Exercise directions: Scan the records below for the line containing "According to RPBE, layered" and the line containing "According to revPBE, GaY". Copy both, plus every line between, exactly.

Saved data entries:
First-principles data

With PBEsol on r2SCAN+rVV10 geometries, we obtain for anatase-type TiO2 containing 1 oxygen vacancy and 2 Ti-site Bi for every 8 formula units (energetically most favorable arrangement found, stress-free (P-1), referred to the ideal anatase cell with a ≤ b) (remark: this method missed its lab check; the anatase cell is probably only metastable) an optical permittivity along a of 5.74, an optical permittivity along b of 6.22 and an optical permittivity along c of 5.98.

Calculations on As substituting for B in free-standing single-layer h-BN with HSE06 (remark: depends on the cell's size; not checked against measurements) yield a formation energy when neutral (from solid As and α-B) of 4.04 eV.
{"compound": "Cd4Mg2S3Se3", "space_group": "P3m1, no. 156", "system": "neutral S-site vacancy (next to 3 Cd and 1 Mg), supercell of 36 atoms", "method": "HSE06", "average outward relaxation of the first-neighbor shell around the defect [angstrom]": -0.289, "largest host-atom relaxation distance [angstrom]": 0.334}
{"compound": "Zn2Mg2CsAs3", "space_group": "P-4m2, no. 115", "system": "neutral As-site vacancy (4-fold site), supercell of 32 atoms", "method": "r2SCAN", "average outward relaxation of the first-neighbor shell around the defect [angstrom]": -0.152, "largest host-atom relaxation distance [angstrom]": 0.253}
According to r²SCAN+U, magnetoplumbite (Fe12PbO19) has a magnetic moment of 0.62 Bohr magnetons per atom. Measurements on it find a saturation moment per atom of 0.613 μB (M-type hexagonal ferrite, per formula unit, at 0 K).

At the PBE+D3 level, perovskite MnRbF3 (remark: in its own antiferromagnetic order) shows a magnetic moment of 0.00 Bohr magnetons per atom.

At the r²SCAN+D3 level, LiNiPO4 [Pnma] (remark: in its own antiferromagnetic order) shows a magnetic moment of 0.00 Bohr magnetons per atom.

According to vdW-DF2, CrP4 [C2/c] (remark: in its own antiferromagnetic order) has a magnetic moment of 0.00 Bohr magnetons per atom.

According to RPBE, layered LiVO2 [R-3m] (remark: in its own antiferromagnetic order) has a magnetic moment of 0.00 Bohr magnetons per atom.

At the DFT (PBEsol) level, CeRhAs [Pnma] shows a magnetic moment of 0.00 Bohr magnetons per atom.

According to r²SCAN+D4, kagome metal Bi5Ti3Cs has a magnetic moment of 0.00 Bohr magnetons per atom.

According to B3LYP, Mn3Sm2Sb4S12 [C2/m] (remark: in its own antiferromagnetic order; 4f moments left out) has a magnetic moment of 0.00 Bohr magnetons per atom.

At the r²SCAN0 level, alpha-Co2Si shows a magnetic moment of 0.06 Bohr magnetons per atom.

According to DFT (PBEsol), YbKSiS4 [P2_1] has a magnetic moment of 0.12 Bohr magnetons per atom.

According to revPBE, GaY [Cmcm] has a magnetic moment of 0.00 Bohr magnetons per atom.

According to r²SCANh, IrHo [Pm-3m] (remark: in its own antiferromagnetic order; 4f moments left out) has a magnetic moment of 0.00 Bohr magnetons per atom.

First-principles data

monoclinic Ca2GaGeN (space group P2_1/m), (0 0 1) facet
functional: DFT (r2SCAN)
surface energy σ: 0.73 J m⁻²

Computed values

1. Co₂AlSi₂ [#164], (10-10)-oriented surface, t_film = 6.7 Å: GGA-PBEsol WF 4.81 eV
2. Sc₄O₅ [#87], (001)-oriented surface, t_film = 8.6 Å: HSE WF 1.73 eV
3. Y₄ScS₄ [#87], (101)-oriented surface, t_film = 9.1 Å: r²SCAN+SOC WF 2.88 eV
4. LaZnAl [#62], (001)-oriented surface, t_film = 11.2 Å: r²SCAN WF 2.83 eV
{"compound": "IrZrSb", "space_group": "F-43m", "method": "PET-OMAD-S (machine-learned potential)", "G_Hill [GPa]": 59.33, "modulus of elasticity (Hill average) [GPa]": 159.7, "C11 [GPa]": 238.6, "C12 [GPa]": 139.1, "C44 [GPa]": 66.71, "polycrystalline Poisson's ratio ν (Hill average)": 0.345}
{"compound": "Sn3Ga3Au2CuZr3", "space_group": "P-1", "system": "-2% biaxial strain in the (010) plane", "method": "PET-MAD-S 1.6 (machine-learned potential)", "V/N [Å^3/atom]": 18.3}
{"compound": "Ti3Zr3Ge2As", "space_group": "P-62m", "system": "+1% biaxial strain in the (0001) plane", "method": "DFT-r2SCAN", "density of states within about 0.2 eV of the Fermi energy [states/eV per atom]": 0.359, "strain energy per atom [meV/atom]": 2.181, "mean in-plane stress σ∥ (positive = tensile) [GPa]": 2.161}
{"compound": "CrTiWN3", "space_group": "P3m1", "method": "TM", "density of states within about 0.2 eV of the Fermi energy [states/eV per atom]": 0.428}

Simulation summary

Mg2ZnN2 (I4/mmm), +2% axial strain along [100] at fixed cross-section
functional: PET-OMAD-S (machine-learned potential)
energy relative to the unstrained cell: 3.440 meV/atom
uniaxial stress, positive in tension: 4.508 GPa

GaVO4 (Cmcm)
functional: GGA-PBEsol
volume: 11 Å³/atom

Answer to the exercise:
According to RPBE, layered LiVO2 [R-3m] (remark: in its own antiferromagnetic order) has a magnetic moment of 0.00 Bohr magnetons per atom.

At the DFT (PBEsol) level, CeRhAs [Pnma] shows a magnetic moment of 0.00 Bohr magnetons per atom.

According to r²SCAN+D4, kagome metal Bi5Ti3Cs has a magnetic moment of 0.00 Bohr magnetons per atom.

According to B3LYP, Mn3Sm2Sb4S12 [C2/m] (remark: in its own antiferromagnetic order; 4f moments left out) has a magnetic moment of 0.00 Bohr magnetons per atom.

At the r²SCAN0 level, alpha-Co2Si shows a magnetic moment of 0.06 Bohr magnetons per atom.

According to DFT (PBEsol), YbKSiS4 [P2_1] has a magnetic moment of 0.12 Bohr magnetons per atom.

According to revPBE, GaY [Cmcm] has a magnetic moment of 0.00 Bohr magnetons per atom.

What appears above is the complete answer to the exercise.